What this task involves:
Extract every line below that contains the word "orthorhombic".

%%

Computed values

Task: estimate the r²SCAN+rVV10 shifted to the HSE06 gap result for monoclinic AgCsPaTe3 (P2_1/m).
Answer: refractive index n (λ → ∞) 2.53, ε_∞ 6.42, n at 589 nm 2.77, birefringence in the long-wavelength limit 0.223, optical birefringence at 589 nm 0.347 and energy at which direct absorption first reaches 1 per micrometre 1.69 eV

Q: What does r²SCAN give for tetragonal Sc5Se4Sn (I4/m)?
A: The interband imaginary permittivity ε″ at 0.5 eV is 22, the interband imaginary permittivity ε″ at 0.75 eV is 6.6, the interband imaginary permittivity ε″ at 1 eV is 3.7, the interband imaginary permittivity ε″ at 1.25 eV is 3.7, the interband imaginary permittivity ε″ at 1.5 eV is 5.2 and the interband imaginary permittivity ε″ at 2 eV is 9.8.

Task: estimate the r²SCAN result for orthorhombic calcium gallate (Pbcm).
Answer: Pugh's ductility index (B/G) 1.41, speed of longitudinal sound waves 5.85 km/s, transverse speed of sound 3.53 km/s, average sound velocity 3.91 km/s, Debye temperature 511 K and amorphous limit of the lattice thermal conductivity 1.4 W m-1 K-1

Q: What does r²SCAN give for orthorhombic Mn2Si5Ta4 (Ibam)?
A: The Mn-site V_zz is -5.22 ×10²¹ V/m², the η_Q(Mn) is 0.72, the magnitude of the Mn quadrupole coupling constant is 41.7 MHz and the frequency of the uppermost Mn NQR line is 11.6 MHz.

Q: What does r²SCAN give for monoclinic C3Mn2Mo4Zn3 (C2/c)?
A: The density of states at the Fermi energy is 0.50 per eV per atom.

Q: What does r²SCAN give for tetragonal NiZn4 (I4/m)?
A: The CIELAB lightness L* is 84, the a* coordinate in CIELAB color space is -1, the colour coordinate b* is 1 and the CIELAB chroma is 1.

Task: estimate the r²SCAN result for NbCrCo (Imma).
Answer: resistivity × MFP, worst axis 12.4 ×10⁻¹⁶ Ω m²

Task: estimate the r²SCAN result for Sr2Mg6Ga3 (P-62m).
Answer: unscreened Drude plasma frequency ħω_p 3.68 eV, lowest of the three principal unscreened plasma energies 2.76 eV, lowest plasmon excitation energy 11.01 eV, plasmonic figure of merit −ε′/ε″ at 633 nm 0.42, total solar absorptance of an opaque surface 35 % and fraction of daylight transmitted by a 10-nm-thick film 33 %

Q: What does r²SCAN+U give for trigonal Br6InLiU (P-31c)?
A: The conduction-band effective mass is 16.00 m_e.

Task: estimate the r²SCAN+rVV10 shifted to the HSE06 gap result for monoclinic lithium yttrium iodide (C2).
Answer: refractive index at 589 nm nearly normal to the ab plane 2.10, 589 nm refractive index along an indicatrix axis inclined at 5° to a 2.11 and refractive index n along [010] at λ = 589 nm 2.11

%%

Completed exercise:
Task: estimate the r²SCAN result for orthorhombic calcium gallate (Pbcm).
Q: What does r²SCAN give for orthorhombic Mn2Si5Ta4 (Ibam)?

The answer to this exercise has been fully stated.